(Work order): Your answer should consist of the line holding "ML-r2SCAN shifted to the HSE06 gap gives O4" and all lines after it to the end of the material, copied exactly.

(Supplied material):
ML-r2SCAN+rVV10 shifted to the HSE06 gap predicts that Am1 Cl6 Fr2 Na1 [Fm-3m] has an estimated absorption edge offset above Eg of 0.145 eV.
ML-r2SCAN shifted to the HSE06 gap gives H3 O2 [C2/c] an estimated absorption edge offset above Eg of 0.347 eV.
ML-r2SCAN shifted to the HSE06 gap gives O4 Pt1 Sn1 [Cmmm] an estimated absorption edge offset above Eg of 0.972 eV.
ML-r2SCAN+rVV10 shifted to the HSE06 gap gives As8 Hg1 Li3 Pb8 Rb4 [P1] an estimated absorption edge offset above Eg of 0.245 eV.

(Solution):
ML-r2SCAN shifted to the HSE06 gap gives O4 Pt1 Sn1 [Cmmm] an estimated absorption edge offset above Eg of 0.972 eV.
ML-r2SCAN+rVV10 shifted to the HSE06 gap gives As8 Hg1 Li3 Pb8 Rb4 [P1] an estimated absorption edge offset above Eg of 0.245 eV.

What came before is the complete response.